Problem description :: Copy out each line of the material below with no changes.

Provided data ::
These calculated values have been blurred a little, so none is exact

We ran approximate HSE on the Zn_Ga-V_Ga associate in gallium mononitride (GaN) (remark: Zn_Ga–v_Ga(0) can rearrange into a lower defect; the host may rearrange around Zn_Ga–v_Ga(0); Zn_Ga–v_Ga can rearrange into a lower defect) and found that its transition level below conduction band (0/-1) is 1.5 eV.

We ran approximate HSE on the La_Zr-Mg_Hf associate in ordered Hf0.5Zr0.5O2 [Pc] (ordered alloy) (remark: the host may rearrange around La_Zr–Mg_Hf(0); the host may rearrange around La_Zr–Mg_Hf(-1)) and found that its transition level below conduction band (0/-1) is 4.54 eV.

Task answer ::
These calculated values have been blurred a little, so none is exact

We ran approximate HSE on the Zn_Ga-V_Ga associate in gallium mononitride (GaN) (remark: Zn_Ga–v_Ga(0) can rearrange into a lower defect; the host may rearrange around Zn_Ga–v_Ga(0); Zn_Ga–v_Ga can rearrange into a lower defect) and found that its transition level below conduction band (0/-1) is 1.5 eV.

We ran approximate HSE on the La_Zr-Mg_Hf associate in ordered Hf0.5Zr0.5O2 [Pc] (ordered alloy) (remark: the host may rearrange around La_Zr–Mg_Hf(0); the host may rearrange around La_Zr–Mg_Hf(-1)) and found that its transition level below conduction band (0/-1) is 4.54 eV.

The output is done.